* DESCRIPTION OF THE TASK *
Among the lines below, restate word for word only those from the line with "[ML-r2SCAN] ScZnSb2 (space" through the line with "[ML-r2SCAN] Ca2Ag7O11 (space", with both end lines kept.

* EXTRACTED INFORMATION *
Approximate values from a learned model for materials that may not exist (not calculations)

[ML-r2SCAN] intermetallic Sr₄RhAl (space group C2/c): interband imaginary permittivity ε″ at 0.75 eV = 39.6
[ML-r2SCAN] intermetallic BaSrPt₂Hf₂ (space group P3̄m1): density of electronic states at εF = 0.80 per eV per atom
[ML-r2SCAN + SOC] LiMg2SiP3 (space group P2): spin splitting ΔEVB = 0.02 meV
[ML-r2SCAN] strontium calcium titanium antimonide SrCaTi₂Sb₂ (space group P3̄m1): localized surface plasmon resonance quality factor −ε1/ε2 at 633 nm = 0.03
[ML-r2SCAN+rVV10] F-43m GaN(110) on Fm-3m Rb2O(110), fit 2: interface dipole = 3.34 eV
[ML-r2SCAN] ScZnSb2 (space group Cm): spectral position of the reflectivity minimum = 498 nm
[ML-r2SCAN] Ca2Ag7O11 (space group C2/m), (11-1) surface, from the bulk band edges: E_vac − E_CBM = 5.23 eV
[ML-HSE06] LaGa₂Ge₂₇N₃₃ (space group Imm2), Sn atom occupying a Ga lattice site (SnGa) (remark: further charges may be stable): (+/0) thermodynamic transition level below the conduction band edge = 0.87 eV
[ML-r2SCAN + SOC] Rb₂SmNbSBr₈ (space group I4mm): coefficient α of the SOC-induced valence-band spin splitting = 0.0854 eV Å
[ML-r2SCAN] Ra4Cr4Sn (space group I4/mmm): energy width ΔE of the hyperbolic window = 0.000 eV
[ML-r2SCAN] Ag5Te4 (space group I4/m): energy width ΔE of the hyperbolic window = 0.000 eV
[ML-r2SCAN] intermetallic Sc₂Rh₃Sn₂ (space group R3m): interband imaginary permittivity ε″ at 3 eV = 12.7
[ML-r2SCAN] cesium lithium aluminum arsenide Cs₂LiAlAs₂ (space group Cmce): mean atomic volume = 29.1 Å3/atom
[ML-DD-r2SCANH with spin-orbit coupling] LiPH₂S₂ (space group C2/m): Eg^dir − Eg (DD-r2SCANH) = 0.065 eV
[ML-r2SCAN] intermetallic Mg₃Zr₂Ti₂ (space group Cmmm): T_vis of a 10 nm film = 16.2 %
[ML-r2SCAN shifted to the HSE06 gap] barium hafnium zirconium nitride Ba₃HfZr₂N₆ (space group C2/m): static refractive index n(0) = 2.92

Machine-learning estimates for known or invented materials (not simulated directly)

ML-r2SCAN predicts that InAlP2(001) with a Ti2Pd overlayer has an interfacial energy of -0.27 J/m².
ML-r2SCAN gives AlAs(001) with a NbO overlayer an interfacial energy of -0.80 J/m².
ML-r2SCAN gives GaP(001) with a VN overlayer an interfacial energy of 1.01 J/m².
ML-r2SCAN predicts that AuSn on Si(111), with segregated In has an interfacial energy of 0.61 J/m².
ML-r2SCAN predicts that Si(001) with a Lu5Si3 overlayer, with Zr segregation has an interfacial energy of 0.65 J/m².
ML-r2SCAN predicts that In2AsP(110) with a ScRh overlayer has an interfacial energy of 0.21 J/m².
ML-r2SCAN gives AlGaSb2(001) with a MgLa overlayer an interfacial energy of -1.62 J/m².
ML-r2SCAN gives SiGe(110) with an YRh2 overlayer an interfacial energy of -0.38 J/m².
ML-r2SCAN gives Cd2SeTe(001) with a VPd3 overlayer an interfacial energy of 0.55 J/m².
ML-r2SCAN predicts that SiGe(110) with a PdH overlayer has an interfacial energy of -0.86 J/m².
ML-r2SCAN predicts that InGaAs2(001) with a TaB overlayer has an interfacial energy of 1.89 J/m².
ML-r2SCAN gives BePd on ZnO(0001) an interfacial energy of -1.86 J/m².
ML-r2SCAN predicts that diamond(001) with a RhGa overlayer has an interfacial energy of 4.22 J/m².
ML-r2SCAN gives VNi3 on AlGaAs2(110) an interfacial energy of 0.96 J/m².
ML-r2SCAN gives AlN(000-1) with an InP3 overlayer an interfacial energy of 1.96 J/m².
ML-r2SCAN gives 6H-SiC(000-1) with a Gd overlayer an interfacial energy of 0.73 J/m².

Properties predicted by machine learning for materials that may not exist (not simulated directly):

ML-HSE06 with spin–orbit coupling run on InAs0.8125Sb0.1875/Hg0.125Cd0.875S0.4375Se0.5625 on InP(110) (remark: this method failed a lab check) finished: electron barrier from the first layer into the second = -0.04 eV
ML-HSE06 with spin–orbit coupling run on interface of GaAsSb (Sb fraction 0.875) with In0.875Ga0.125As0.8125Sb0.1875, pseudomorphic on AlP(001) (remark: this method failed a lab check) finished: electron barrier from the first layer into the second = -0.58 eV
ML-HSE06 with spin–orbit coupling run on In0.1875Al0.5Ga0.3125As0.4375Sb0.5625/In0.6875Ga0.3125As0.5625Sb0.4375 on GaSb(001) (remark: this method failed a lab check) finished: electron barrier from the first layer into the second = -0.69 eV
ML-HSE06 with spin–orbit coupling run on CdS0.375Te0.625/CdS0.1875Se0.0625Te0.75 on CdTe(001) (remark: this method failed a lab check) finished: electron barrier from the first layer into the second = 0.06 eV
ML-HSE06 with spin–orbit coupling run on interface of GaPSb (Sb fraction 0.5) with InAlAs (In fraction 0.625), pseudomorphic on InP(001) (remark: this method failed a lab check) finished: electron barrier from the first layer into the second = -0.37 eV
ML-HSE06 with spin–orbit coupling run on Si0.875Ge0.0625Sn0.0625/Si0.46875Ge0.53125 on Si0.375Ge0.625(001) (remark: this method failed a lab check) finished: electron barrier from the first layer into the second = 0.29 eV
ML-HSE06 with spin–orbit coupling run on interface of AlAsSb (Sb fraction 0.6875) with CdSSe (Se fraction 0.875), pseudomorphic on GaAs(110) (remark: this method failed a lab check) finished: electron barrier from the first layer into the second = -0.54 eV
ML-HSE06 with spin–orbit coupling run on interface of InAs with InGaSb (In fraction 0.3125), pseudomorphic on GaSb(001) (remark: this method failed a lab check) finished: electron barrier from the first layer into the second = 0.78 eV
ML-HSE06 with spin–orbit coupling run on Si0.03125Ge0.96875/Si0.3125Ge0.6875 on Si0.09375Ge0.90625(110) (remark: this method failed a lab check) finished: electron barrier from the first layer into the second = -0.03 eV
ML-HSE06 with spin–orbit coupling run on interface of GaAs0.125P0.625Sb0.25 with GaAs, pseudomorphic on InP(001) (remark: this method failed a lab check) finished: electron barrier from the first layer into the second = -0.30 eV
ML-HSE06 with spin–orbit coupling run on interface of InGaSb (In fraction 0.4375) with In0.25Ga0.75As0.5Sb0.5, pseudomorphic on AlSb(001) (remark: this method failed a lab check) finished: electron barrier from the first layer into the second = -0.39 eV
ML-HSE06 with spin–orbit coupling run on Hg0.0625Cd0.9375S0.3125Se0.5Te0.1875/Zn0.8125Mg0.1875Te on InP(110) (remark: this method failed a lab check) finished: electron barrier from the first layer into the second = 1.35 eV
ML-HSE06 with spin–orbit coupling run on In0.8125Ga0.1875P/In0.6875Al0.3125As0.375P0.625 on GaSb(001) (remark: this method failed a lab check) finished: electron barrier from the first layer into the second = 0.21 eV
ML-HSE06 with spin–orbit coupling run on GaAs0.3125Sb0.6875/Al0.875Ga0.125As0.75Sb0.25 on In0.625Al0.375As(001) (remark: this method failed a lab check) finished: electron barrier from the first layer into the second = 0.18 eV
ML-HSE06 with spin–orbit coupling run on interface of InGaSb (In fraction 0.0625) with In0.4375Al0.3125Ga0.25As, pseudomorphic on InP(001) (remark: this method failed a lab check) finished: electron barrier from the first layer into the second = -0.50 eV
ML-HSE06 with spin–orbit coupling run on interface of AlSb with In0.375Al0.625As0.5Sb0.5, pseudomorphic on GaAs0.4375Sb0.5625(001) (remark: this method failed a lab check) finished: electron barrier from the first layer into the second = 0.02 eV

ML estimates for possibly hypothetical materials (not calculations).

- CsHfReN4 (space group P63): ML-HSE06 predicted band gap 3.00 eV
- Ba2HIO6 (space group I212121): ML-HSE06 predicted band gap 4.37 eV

* WRITTEN ANSWER *
[ML-r2SCAN] ScZnSb2 (space group Cm): spectral position of the reflectivity minimum = 498 nm
[ML-r2SCAN] Ca2Ag7O11 (space group C2/m), (11-1) surface, from the bulk band edges: E_vac − E_CBM = 5.23 eV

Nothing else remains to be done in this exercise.